> The task: Find the line with "index of refraction". Repeat it and each line after it, exactly, down to the end of the records below.

**** Data extracts

Neural-network predictions for materials that may not exist (not simulated directly).

formula & symmetry & case & method & percentage share of four-phonon interactions in the scattering of heat-conducting phonons \\
\hline
Sr2NiO3 & Pmmn & at 300 K & ML-r²SCAN+U & 6.2 \\
Mg1 N3 P1 Si2 Zn1 & C2, #5 & at 300 K & ML-DFT-r2SCAN & 3.15 \\
Ac2 O4 Zn1 & Imma, #74 & at 300 K & ML-DFT-r2SCAN & 15.4 \\
SbTeBr3 & C2/m & at 300 K & ML-r²SCAN+rVV10 & 16.9 \\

Neural-network predictions for real and hypothetical materials (not first-principles results).

Tm2NbCo2Ge6Sb4 in No. 63 by ML-r²SCAN => imaginary dielectric function ε2 (interband only) at 5 eV 11.2
HfBPd2 in No. 225 by ML-r²SCAN => imaginary dielectric function ε2 (interband only) at 5 eV 10.2
BaAg3Zn in No. 194 by ML-r²SCAN => imaginary dielectric function ε2 (interband only) at 5 eV 4.03
PtPd3AsP in No. 63 by ML-r²SCAN => imaginary dielectric function ε2 (interband only) at 5 eV 7.28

Values estimated by a neural network for possibly hypothetical materials:

Formula  Space group  Theory  Long-wavelength index of refraction
CaZn2CdCl8  P1  ML-r2SCAN+U+rVV10 shifted to the HSE06 gap  1.75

********

> Output for this task:
Formula  Space group  Theory  Long-wavelength index of refraction
CaZn2CdCl8  P1  ML-r2SCAN+U+rVV10 shifted to the HSE06 gap  1.75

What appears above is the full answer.